▶ Task objective
Return every line of the data that contains the string "obtain".

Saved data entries
----
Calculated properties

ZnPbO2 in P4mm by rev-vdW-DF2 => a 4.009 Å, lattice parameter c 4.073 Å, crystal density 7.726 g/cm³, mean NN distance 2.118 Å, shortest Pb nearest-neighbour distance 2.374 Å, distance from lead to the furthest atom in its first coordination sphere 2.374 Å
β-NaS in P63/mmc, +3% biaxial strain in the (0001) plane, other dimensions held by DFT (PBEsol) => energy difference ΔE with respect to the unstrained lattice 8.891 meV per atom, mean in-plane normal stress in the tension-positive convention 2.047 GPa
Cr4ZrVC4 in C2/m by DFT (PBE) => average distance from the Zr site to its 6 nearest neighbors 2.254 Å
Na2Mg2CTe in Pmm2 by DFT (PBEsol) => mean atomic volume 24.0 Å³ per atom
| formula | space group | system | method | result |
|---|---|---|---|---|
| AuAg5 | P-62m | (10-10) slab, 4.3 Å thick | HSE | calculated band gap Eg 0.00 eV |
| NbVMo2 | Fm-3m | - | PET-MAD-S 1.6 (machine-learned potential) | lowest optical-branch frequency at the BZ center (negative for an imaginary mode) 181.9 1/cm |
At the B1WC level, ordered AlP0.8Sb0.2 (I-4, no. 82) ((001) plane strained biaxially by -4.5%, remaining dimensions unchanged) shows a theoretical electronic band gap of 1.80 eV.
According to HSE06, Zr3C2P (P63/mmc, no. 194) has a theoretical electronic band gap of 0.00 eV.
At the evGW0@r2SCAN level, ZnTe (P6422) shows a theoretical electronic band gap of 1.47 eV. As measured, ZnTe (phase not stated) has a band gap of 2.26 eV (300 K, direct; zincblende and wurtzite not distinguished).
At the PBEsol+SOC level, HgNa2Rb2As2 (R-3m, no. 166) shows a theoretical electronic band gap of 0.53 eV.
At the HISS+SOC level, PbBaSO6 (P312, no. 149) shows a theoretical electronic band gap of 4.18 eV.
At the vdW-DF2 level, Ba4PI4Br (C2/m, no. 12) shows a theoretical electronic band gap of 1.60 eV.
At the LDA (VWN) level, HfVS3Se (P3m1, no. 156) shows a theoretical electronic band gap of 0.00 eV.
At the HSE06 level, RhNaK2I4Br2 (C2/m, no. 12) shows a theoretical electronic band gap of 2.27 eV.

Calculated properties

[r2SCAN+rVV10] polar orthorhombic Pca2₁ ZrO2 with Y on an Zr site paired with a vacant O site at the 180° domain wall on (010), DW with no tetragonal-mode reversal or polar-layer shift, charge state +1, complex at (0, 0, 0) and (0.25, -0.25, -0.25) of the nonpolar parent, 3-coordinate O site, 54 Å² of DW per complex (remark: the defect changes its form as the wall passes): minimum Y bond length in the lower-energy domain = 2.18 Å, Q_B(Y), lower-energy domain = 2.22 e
----
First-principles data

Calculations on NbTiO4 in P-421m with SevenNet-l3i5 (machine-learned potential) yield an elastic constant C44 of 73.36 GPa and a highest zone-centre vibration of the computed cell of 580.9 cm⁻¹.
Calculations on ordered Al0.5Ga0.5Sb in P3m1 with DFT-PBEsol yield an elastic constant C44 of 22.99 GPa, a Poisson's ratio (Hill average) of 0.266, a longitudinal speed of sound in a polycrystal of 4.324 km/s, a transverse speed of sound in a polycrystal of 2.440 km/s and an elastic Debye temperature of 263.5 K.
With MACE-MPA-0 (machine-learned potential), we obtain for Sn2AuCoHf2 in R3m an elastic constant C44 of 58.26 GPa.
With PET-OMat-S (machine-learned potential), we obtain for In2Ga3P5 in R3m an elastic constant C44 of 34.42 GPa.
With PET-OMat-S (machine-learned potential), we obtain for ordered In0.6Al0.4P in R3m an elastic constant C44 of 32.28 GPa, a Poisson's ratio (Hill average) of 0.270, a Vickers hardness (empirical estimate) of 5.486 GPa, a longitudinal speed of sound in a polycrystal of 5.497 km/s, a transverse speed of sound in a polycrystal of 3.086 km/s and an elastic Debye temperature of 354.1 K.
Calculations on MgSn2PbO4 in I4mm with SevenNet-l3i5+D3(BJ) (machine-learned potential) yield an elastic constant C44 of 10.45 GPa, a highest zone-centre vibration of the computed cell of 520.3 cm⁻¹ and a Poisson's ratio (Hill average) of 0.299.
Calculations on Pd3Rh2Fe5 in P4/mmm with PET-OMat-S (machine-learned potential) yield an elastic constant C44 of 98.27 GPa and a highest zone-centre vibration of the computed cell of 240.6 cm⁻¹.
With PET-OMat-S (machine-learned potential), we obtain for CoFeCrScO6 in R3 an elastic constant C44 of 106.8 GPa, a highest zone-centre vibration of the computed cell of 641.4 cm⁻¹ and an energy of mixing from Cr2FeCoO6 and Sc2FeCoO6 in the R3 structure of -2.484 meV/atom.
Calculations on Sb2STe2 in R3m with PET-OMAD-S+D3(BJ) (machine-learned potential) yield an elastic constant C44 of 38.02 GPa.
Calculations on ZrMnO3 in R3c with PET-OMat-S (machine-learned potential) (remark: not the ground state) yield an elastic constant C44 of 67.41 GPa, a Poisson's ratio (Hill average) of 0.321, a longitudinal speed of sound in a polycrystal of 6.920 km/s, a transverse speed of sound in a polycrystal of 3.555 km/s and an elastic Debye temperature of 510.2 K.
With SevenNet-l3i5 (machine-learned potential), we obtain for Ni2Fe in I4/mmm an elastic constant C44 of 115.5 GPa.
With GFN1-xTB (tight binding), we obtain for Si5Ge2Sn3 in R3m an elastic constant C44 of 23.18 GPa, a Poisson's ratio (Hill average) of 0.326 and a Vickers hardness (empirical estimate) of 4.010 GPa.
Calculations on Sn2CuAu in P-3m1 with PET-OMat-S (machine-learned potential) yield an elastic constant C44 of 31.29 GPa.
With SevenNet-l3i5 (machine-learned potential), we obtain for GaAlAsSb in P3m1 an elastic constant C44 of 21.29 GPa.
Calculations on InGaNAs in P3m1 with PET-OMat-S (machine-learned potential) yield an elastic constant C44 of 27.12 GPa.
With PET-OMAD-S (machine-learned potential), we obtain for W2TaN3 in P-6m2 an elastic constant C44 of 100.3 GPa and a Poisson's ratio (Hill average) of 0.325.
----
▶ Solution for this problem
With MACE-MPA-0 (machine-learned potential), we obtain for Sn2AuCoHf2 in R3m an elastic constant C44 of 58.26 GPa.
With PET-OMat-S (machine-learned potential), we obtain for In2Ga3P5 in R3m an elastic constant C44 of 34.42 GPa.
With PET-OMat-S (machine-learned potential), we obtain for ordered In0.6Al0.4P in R3m an elastic constant C44 of 32.28 GPa, a Poisson's ratio (Hill average) of 0.270, a Vickers hardness (empirical estimate) of 5.486 GPa, a longitudinal speed of sound in a polycrystal of 5.497 km/s, a transverse speed of sound in a polycrystal of 3.086 km/s and an elastic Debye temperature of 354.1 K.
With PET-OMat-S (machine-learned potential), we obtain for CoFeCrScO6 in R3 an elastic constant C44 of 106.8 GPa, a highest zone-centre vibration of the computed cell of 641.4 cm⁻¹ and an energy of mixing from Cr2FeCoO6 and Sc2FeCoO6 in the R3 structure of -2.484 meV/atom.
With SevenNet-l3i5 (machine-learned potential), we obtain for Ni2Fe in I4/mmm an elastic constant C44 of 115.5 GPa.
With GFN1-xTB (tight binding), we obtain for Si5Ge2Sn3 in R3m an elastic constant C44 of 23.18 GPa, a Poisson's ratio (Hill average) of 0.326 and a Vickers hardness (empirical estimate) of 4.010 GPa.
With SevenNet-l3i5 (machine-learned potential), we obtain for GaAlAsSb in P3m1 an elastic constant C44 of 21.29 GPa.
With PET-OMAD-S (machine-learned potential), we obtain for W2TaN3 in P-6m2 an elastic constant C44 of 100.3 GPa and a Poisson's ratio (Hill average) of 0.325.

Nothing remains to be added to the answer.